* WHAT YOU ARE ASKED TO DO
Of the lines below, report only those that contain "trigonal".

[Collected data entries]
·····

Calculated properties

amorphous SiO$_2$ with 4.1 OH per 100 Å² of surface, reaction C3H9Si* + H2 → C3H10Si + H* at a full inhibitor layer of (dimethylamino)trimethylsilane (bound by SiMe3(NMe2) + H* → SiC3H9* + C2H7N; 2.8 per nm²), 1.45 nm² supercell by r²SCAN+rVV10 (remark: this method missed its lab check on layers' densities and losses; one patch of a glass that a learned potential made; the slab has a lower form) => activation energy E$_a$ referenced to the adsorbed state 2.48 eV, apparent activation energy relative to the separated reactants 2.46 eV, energy of the adsorbed products relative to the separated reactants 0.83 eV, ΔE, separated reactants → separated products 1.23 eV, reaction energy for desorption of the gaseous product 0.39 eV
Cl-covered Si(110), reaction SiCl2(g) + Cl* → SiCl3* (insertion in a surface bond) at a surface Si atom, 1.25 nm² surface cell by ωB97M-V//r²SCAN+rVV10 (remark: not checked against measurements; includes the strain of a crowded layer) => E$_a$ (relative to the adsorbed state) 1.47 eV, TS energy vs. separated reactants 1.09 eV, barrier for the reverse reaction 1.86 eV, energetic span δE, max(E$_j$ − E$_i$) with state j after state i 1.47 eV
Simulation summary

Compound & Symmetry & System & Method & Computed band gap [eV] & expt. \\
\hline
trigonal ordered ZrSe₁.₆Te₀.₄ & P3m1 & - & DFT-HSE06 & 0.0 & - \\
tetragonal CS₂ & P4₂/mnm & at 3 GPa & DFT-HSE06 & 2.9 & - \\
A15 V₃Au & - & -1% uniaxial strain along [001] & DFT-HSE06 & 0.0 & unstrained V3Au (A15, Pm-3n): band gap = 0 eV (a metal, no gap) \\
trigonal Zr₂TiS₆ & P3̄1m & - & PBEsol+SOC & 0.5 & - \\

Computed values

Mo3VN4 (P-3m1, no. 164), neutral vacancy on the N sublattice (v_{N}) (next to 3 Mo and 3 V), 32-atom cell by vdW-DF → density of states within about 0.4 eV of the Fermi level 0.478 states/eV per atom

·····

* WRITTEN RESPONSE
trigonal ordered ZrSe₁.₆Te₀.₄ & P3m1 & - & DFT-HSE06 & 0.0 & - \\
trigonal Zr₂TiS₆ & P3̄1m & - & PBEsol+SOC & 0.5 & - \\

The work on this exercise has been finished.